→ Assignment
Show every line from the data below that includes "cell".

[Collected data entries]
Relaxed structures from a DFT study of interstitial He at the single Shockley stacking fault (3,1) on (0001) in SiC (P63mc); 4H polytype

They can include metastable forms, forms that only their symmetry keeps from distorting, and reference structures, such as a clean host or a free molecule. Many lattices were held, and may come from another functional. Learned potentials proposed many of the starting structures, and made any amorphous part.

A periodic cell with the fault and a point defect at one site (144 C, 1 He and 144 Si atoms), relaxed in r2SCAN:
289
Lattice="9.2277 -5.3276 0 0 10.6552 0 -1.538 -0.8879 30.2142" pbc="T T T"
Si 4.615 -2.664 0.001
Si 7.691 -2.664 0.001
Si 0.001 0 0.001
Si 3.077 -0.001 0.001
Si 6.153 0 0.001
Si 1.539 2.663 0.001
Si 4.615 2.663 0.001
Si 7.691 2.663 0.001
Si 0.001 5.327 0.001
Si 3.077 5.327 0.001
Si 6.153 5.327 0.001
Si 1.539 7.991 0.001
C 4.615 -2.664 1.894
C 7.691 -2.664 1.894
C 0.001 0 1.894
C 3.077 0 1.894
C 6.153 0 1.894
C 1.539 2.664 1.894
C 4.615 2.664 1.894
C 7.691 2.664 1.894
C 0.001 5.327 1.894
C 3.077 5.327 1.894
C 6.153 5.327 1.894
C 1.539 7.991 1.894
Si 7.691 -4.44 2.517
Si 3.077 -1.776 2.517
Si 6.153 -1.776 2.517
Si 1.539 0.888 2.517
Si 4.615 0.888 2.517
Si 7.691 0.888 2.517
Si 0.001 3.551 2.517
Si 3.077 3.551 2.517
Si 6.153 3.551 2.517
Si 1.539 6.215 2.517
Si 4.615 6.215 2.517
Si 0.001 8.879 2.517
C 7.691 -4.44 4.404
C 3.077 -1.776 4.404
C 6.153 -1.776 4.404
C 1.54 0.888 4.405
C 4.615 0.888 4.404
C 7.691 0.888 4.404
C 0.002 3.552 4.404
C 3.077 3.552 4.404
C 6.153 3.552 4.404
C 1.54 6.215 4.404
C 4.615 6.215 4.404
C 0.001 8.879 4.404
Si 6.153 -3.552 5.035
Si 1.539 -0.888 5.035
Si 4.615 -0.888 5.035
Si 7.691 -0.888 5.035
Si 0.001 1.776 5.035
Si 3.077 1.776 5.035
Si 6.153 1.776 5.035
Si 1.539 4.439 5.035
Si 4.615 4.439 5.035
Si 7.691 4.439 5.035
Si 0.001 7.103 5.035
Relaxed structures: amorphous Be2La2O5 on 4H-SiC

The learned potential PET-MAD made the insulator by melting and quenching. DFT then relaxed each cell, the stacks only partly.

A periodic stack with two interfaces, and hydrogen caps where the channel is cut (Be22C120H24La22O67Si120), relaxed in r2SCAN:
375
Lattice="9.2284 5.328 0 -9.2284 5.328 0 0 0 44.0977" pbc="T T T"
Si -1.583 2.653 0.026
Si -6.178 5.313 0.038
Si 6.137 5.317 0.042
Si 0.012 10.624 0.029
Si 3.042 5.339 0.108
Si 1.537 7.952 0.092
C -3.064 7.095 0.548
C -0.03 1.756 0.596
C -4.633 4.421 0.595
C 1.502 4.393 0.586
C 4.597 4.41 0.603
C -6.159 7.093 0.619
C -0.005 7.052 0.636
C 6.116 7.099 0.632
C -1.542 9.759 0.634
C -1.571 4.409 0.663
C 3.068 7.101 0.708
C 1.531 9.739 0.677
Si -0.005 1.772 2.506
Si 3.077 1.779 2.503
Si -4.617 4.434 2.502
Si -1.544 4.435 2.528
Si 1.528 4.426 2.5
Si 4.613 4.428 2.506
Si -3.074 7.104 2.481
Si -0.002 7.09 2.518
Si 6.143 7.107 2.517
Si -1.536 9.766 2.517
Si 1.538 9.763 2.539
Si 3.078 7.109 2.553
C -1.538 0.888 3.142
C 1.538 0.888 3.142
C -6.152 3.552 3.142
C -3.076 3.552 3.142
C 0 3.552 3.142
C 3.076 3.552 3.142
C 6.152 3.552 3.142
C -4.614 6.216 3.142
C -1.538 6.216 3.142
C 1.538 6.216 3.142
C 4.614 6.216 3.142
C 0 8.88 3.142
Si -1.538 0.888 5.036
Si 1.538 0.888 5.036
Si -6.152 3.552 5.036
Si -3.076 3.552 5.036
Si 0 3.552 5.036
Si 3.076 3.552 5.036
Si 6.152 3.552 5.036
Si -4.614 6.216 5.036
Si -1.538 6.216 5.036
Si 1.538 6.216 5.036
Si 4.614 6.216 5.036
Si 0 8.88 5.036
C -3.076 1.776 5.666
C 0 1.776 5.666
C 3.076 1.776 5.666
C -7.69 4.44 5.666
C -4.614 4.44 5.666
C -1.538 4.44 5.666
C 1.538 4.44 5.666
C 4.614 4.44 5.666
C 7.69 4.44 5.666
C -3.076 7.104 5.666
C 0 7.104 5.666
C 3.076 7.104 5.666
Si -3.076 1.776 7.554
Si 0 1.776 7.554
Si 3.076 1.776 7.554
Si -7.69 4.44 7.554
Si -4.614 4.44 7.554
Si -1.538 4.44 7.554
Si 1.538 4.44 7.554
Si 4.614 4.44 7.554
Si 7.69 4.44 7.554
Si -3.076 7.104 7.554
Si 0 7.104 7.554
Si 3.076 7.104 7.554
C 0 0 8.178
C -4.614 2.664 8.178
C -1.538 2.664 8.178
C 1.538 2.664 8.178
C 4.614 2.664 8.178
C -6.152 5.328 8.178
C -3.076 5.328 8.178
C 0 5.328 8.178
C 3.076 5.328 8.178
C 6.152 5.328 8.178
C -1.538 7.992 8.178
C 1.538 7.992 8.178
Si 0 0 10.071
Si -4.614 2.664 10.071
Si -1.538 2.664 10.071
Si 1.538 2.664 10.071
Si 4.614 2.664 10.071
Si -6.152 5.328 10.071
Si -3.076 5.328 10.071
Si 0 5.328 10.071
Si 3.076 5.328 10.071
Si 6.152 5.328 10.071
Si -1.538 7.992 10.071
Si 1.538 7.992 10.071
C -3.076 1.776 10.702
C 0 1.776 10.702
C 3.076 1.776 10.702
C -7.69 4.44 10.702
C -4.614 4.44 10.702
C -1.538 4.44 10.702
C 1.538 4.44 10.702
C 4.614 4.44 10.702
C 7.69 4.44 10.702
C -3.076 7.104 10.702
C 0 7.104 10.702
C 3.076 7.104 10.702
H -3.076 1.776 11.772
H 0 1.776 11.772
H 3.076 1.776 11.772
H -7.69 4.44 11.772
H -4.614 4.44 11.772
H -1.538 4.44 11.772
H 1.538 4.44 11.772
H 4.614 4.44 11.772
H 7.69 4.44 11.772
H -3.076 7.104 11.772
H 0 7.104 11.772
H 3.076 7.104 11.772
H -3.076 1.776 15.632
H 0 1.776 15.632
H 3.076 1.776 15.632
H -7.69 4.44 15.632
H -4.614 4.44 15.632
H -1.538 4.44 15.632
H 1.538 4.44 15.632
H 4.614 4.44 15.632
H 7.69 4.44 15.632
H -3.076 7.104 15.632
H 0 7.104 15.632
H 3.076 7.104 15.632
C -3.076 1.776 16.702
C 0 1.776 16.702
C 3.076 1.776 16.702
C -7.69 4.44 16.702
C -4.614 4.44 16.702
C -1.538 4.44 16.702
C 1.538 4.44 16.702
C 4.614 4.44 16.702
C 7.69 4.44 16.702
C -3.076 7.104 16.702
C 0 7.104 16.702
C 3.076 7.104 16.702
Si 0 0 17.333
Si -4.614 2.664 17.333
Si -1.538 2.664 17.333
Si 1.538 2.664 17.333
Si 4.614 2.664 17.333
Si -6.152 5.328 17.333
Si -3.076 5.328 17.333
Si 0 5.328 17.333
Si 3.076 5.328 17.333
Si 6.152 5.328 17.333
Si -1.538 7.992 17.333
Si 1.538 7.992 17.333
C 0 0 19.227
C -4.614 2.664 19.227
C -1.538 2.664 19.227
C 1.538 2.664 19.227
C 4.614 2.664 19.227
C -6.152 5.328 19.227
C -3.076 5.328 19.227
C 0 5.328 19.227
C 3.076 5.328 19.227
C 6.152 5.328 19.227
C -1.538 7.992 19.227
C 1.538 7.992 19.227
Si -3.076 1.776 19.85
Si 0 1.776 19.85
Si 3.076 1.776 19.85
Si -7.69 4.44 19.85
Si -4.614 4.44 19.85
Si -1.538 4.44 19.85
Si 1.538 4.44 19.85
Si 4.614 4.44 19.85
Si 7.69 4.44 19.85
Si -3.076 7.104 19.85
Si 0 7.104 19.85
Si 3.076 7.104 19.85
C -3.076 1.776 21.738
C 0 1.776 21.738
C 3.076 1.776 21.738
C -7.69 4.44 21.738
C -4.614 4.44 21.738
C -1.538 4.44 21.738
C 1.538 4.44 21.738
C 4.614 4.44 21.738
C 7.69 4.44 21.738
C -3.076 7.104 21.738
C 0 7.104 21.738
C 3.076 7.104 21.738
Si -1.538 0.888 22.368
Si 1.538 0.888 22.368
Si -6.152 3.552 22.368
Si -3.076 3.552 22.368
Si 0 3.552 22.368
Si 3.076 3.552 22.368
Si 6.152 3.552 22.368
Si -4.614 6.216 22.368
Si -1.538 6.216 22.368
Si 1.538 6.216 22.368
Si 4.614 6.216 22.368
Si 0 8.88 22.368
C -1.538 0.888 24.262
C 1.538 0.888 24.262
C -6.152 3.552 24.262
C -3.076 3.552 24.262
C 0 3.552 24.262
C 3.076 3.552 24.262
C 6.152 3.552 24.262
C -4.614 6.216 24.262
C -1.538 6.216 24.262
C 1.538 6.216 24.262
C 4.614 6.216 24.262
C 0 8.88 24.262
Si -3.071 1.781 24.865
Si -0.003 1.773 24.882
Si -7.682 4.442 24.892
Si -1.542 4.441 24.904
Si 1.546 4.443 24.9
Si 4.613 4.448 24.892
Si 7.689 4.442 24.87
Si -4.609 4.451 24.904
Si -6.146 7.104 24.901
Si -3.074 7.11 24.869
Si 0.001 7.088 24.901
Si 3.078 7.11 24.904
C -3.057 1.8 26.722
C 7.7 4.455 26.743
C -3.059 7.145 26.727
C 0.001 1.778 26.768
C -1.542 4.447 26.808
C 1.574 4.445 26.793
C -7.666 4.452 26.775
C -4.583 4.487 26.807
C 4.624 4.485 26.774
C -6.124 7.116 26.802
C 0.011 7.065 26.814
C 3.094 7.144 26.816
Si -1.522 8.013 27.329
Si -4.56 2.709 27.362
Si -1.541 2.662 27.396
Si 1.555 2.653 27.356
Si 4.644 2.721 27.383
Si -9.218 5.324 27.357
Si -3.05 5.409 27.426
Si 6.172 5.368 27.363
Si 1.533 8.003 27.398
Si 0.021 5.25 27.461
Si -6.126 5.343 27.465
Si 3.106 5.367 27.454
O 1.39 2.596 28.995
O -4.337 2.707 28.997
O 6.244 5.605 28.978
O 1.346 8.047 29.049
O -4.392 8.118 28.997
O -1.516 8.072 29.01
O 0.013 10.454 29.001
O -1.535 2.604 29.077
O 0.014 4.897 29.098
O -6.114 5.327 29.104
O 3.12 5.463 29.09
O -2.998 5.768 29.053
Be -3.1 7.391 29.49
Be 0.102 8.941 29.53
Be -0.058 3.24 29.622
Be 6.119 7.117 29.561
La -7.677 5.978 30.716
La 3.244 7.458 30.684
La 2.58 3.941 30.807
La -0.641 6.416 30.892
O 0.332 2.914 31.14
La 6.905 4.568 31.058
La -4.282 5.306 31.085
O 5.793 6.925 31.1
O -2.995 7.489 31.066
O -0.039 8.99 31.063
O -5.661 7.236 31.528
O 1.567 6.163 31.624
O -6.302 4.195 31.758
O -2.053 4.941 31.923
Be -4.136 7.755 32.222
La -1.771 2.661 32.319
O 5.212 4.003 32.609
O 8.004 5.492 33.087
O 2.717 4.493 33.194
Be 1.8 5.869 33.257
La 0.927 8.961 33.282
O -3.919 6.796 33.482
Be 4.08 4.079 33.637
O -1.014 7.761 33.558
O 2.414 7.235 33.951
O -3.351 3.457 34.115
O 0.501 5.352 34.1
Be -0.293 0.872 34.248
O -7.946 5.865 34.215
O -0.556 2.46 34.255
La -1.88 5.669 34.276
Be -4.672 7.15 34.778
La -2.386 9.256 34.767
La 1.529 3.264 34.9
O 4.288 3.375 35.009
La -5.448 3.749 35.17
Be -8.199 5.345 35.797
O 8.604 5.64 35.817
O -4.977 6.096 35.805
O 1.242 9.08 35.85
La -2.154 2.496 35.982
La 1.02 6.687 36.093
O -1.206 4.615 36.34
O 6.173 5.494 36.431
O -2.012 7.525 36.406
O 2.058 4.687 36.551
O -7.32 6.056 36.989
O 3.287 7.468 36.955
O -3.898 3.769 37.063
Be -5.804 6.345 37.099
Be 7.694 5.479 37.202
La 4.109 5.162 37.337
Be -1.185 8.131 37.584
Be -4.869 2.904 37.903
La -2.511 5.532 37.924
O -1.502 1.591 38.108
O -1.208 9.57 38.122
O -0.179 7.1 38.193
O -4.993 6.641 38.405
La 1.35 9.689 38.639
O 5.005 7.023 38.839
Be -4.142 7.747 39
Be 6.505 6.838 39.058
O -5.555 3.698 39.303
O 4.778 3.897 39.271
O 1.233 4.22 39.827
O -2.927 7.169 39.754
Be 3.832 7.537 39.758
La -0.151 2.475 40.094
O -1.673 4.477 40.202
O -7.56 6.126 40.274
La 0.28 6.318 40.386
O 6.985 6.479 40.437
O 2.78 6.7 40.42
O 0.17 8.793 40.438
La -2.197 9.294 40.569
La -4.734 5.467 40.78
La 3.121 3.971 40.981
Be -1.733 4.467 41.796
Be -7.635 6.075 41.849
Be 6.591 6.805 41.86
Be 2.979 7.083 41.962
Be 0.331 8.906 41.966
O 1.49 2.382 42.395
O -1.754 2.703 42.445
O -3.035 5.149 42.449
O 4.378 7.844 42.414
O -4.645 7.936 42.36
O -0.328 5.109 42.451
O -8.971 5.184 42.475
O -6.296 5.384 42.493
O 6.2 5.441 42.509
O 1.573 7.938 42.524
O -1.156 8.166 42.474
O 2.933 5.579 42.6
Si 1.517 2.604 44.045
Si -4.623 7.958 44.003
Si -3.086 5.295 44.093
Si -0.062 5.27 44.074
Si -1.49 7.991 44.078
Si 4.564 7.964 44.057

→ Result of this task
A periodic cell with the fault and a point defect at one site (144 C, 1 He and 144 Si atoms), relaxed in r2SCAN:
The learned potential PET-MAD made the insulator by melting and quenching. DFT then relaxed each cell, the stacks only partly.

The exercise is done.